_ACTIVITY_
Go through the records underneath and write each one out again exactly.

------

Values estimated by a neural network for real and hypothetical materials

crystal; space group; system; theory; remark; result
Cu6B7Te9Se3S; P21/c; B vacancy; ML-r2SCAN with HSE06 band edges; further charges may be stable; transition level ε(0/+) measured from the VBM 0.1 eV
Cu2MgSc2; P4/mbm; (100)-oriented surface; ML-r2SCAN meta-GGA; -; surface energy 1.4 J m-2
Y2AlSi2; Cmmm; -; ML-HSE06 hybrid DFT; -; estimated band-gap energy 0.0 eV
SrHf in contact with HfO2; -; -; ML-r2SCAN meta-GGA; "a learned potential made the glass; this method failed a lab check"; eWF 3.3 eV
amorphous Si0.54Y0.28Sc0.18O1.64N0.09; -; -; ML-r2SCAN meta-GGA; a learned potential made the glass; E_form -3.2 eV atom⁻¹
Pnma BaCO3(001) on P-3m1 Ge2Sb2Te5(0001); -; -; ML-r2SCAN+rVV10; this method failed a lab check; ideal work of separation 0.3 J m-2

------

_SOLUTION TO THE PROBLEM_
Values estimated by a neural network for real and hypothetical materials

crystal; space group; system; theory; remark; result
Cu6B7Te9Se3S; P21/c; B vacancy; ML-r2SCAN with HSE06 band edges; further charges may be stable; transition level ε(0/+) measured from the VBM 0.1 eV
Cu2MgSc2; P4/mbm; (100)-oriented surface; ML-r2SCAN meta-GGA; -; surface energy 1.4 J m-2
Y2AlSi2; Cmmm; -; ML-HSE06 hybrid DFT; -; estimated band-gap energy 0.0 eV
SrHf in contact with HfO2; -; -; ML-r2SCAN meta-GGA; "a learned potential made the glass; this method failed a lab check"; eWF 3.3 eV
amorphous Si0.54Y0.28Sc0.18O1.64N0.09; -; -; ML-r2SCAN meta-GGA; a learned potential made the glass; E_form -3.2 eV atom⁻¹
Pnma BaCO3(001) on P-3m1 Ge2Sb2Te5(0001); -; -; ML-r2SCAN+rVV10; this method failed a lab check; ideal work of separation 0.3 J m-2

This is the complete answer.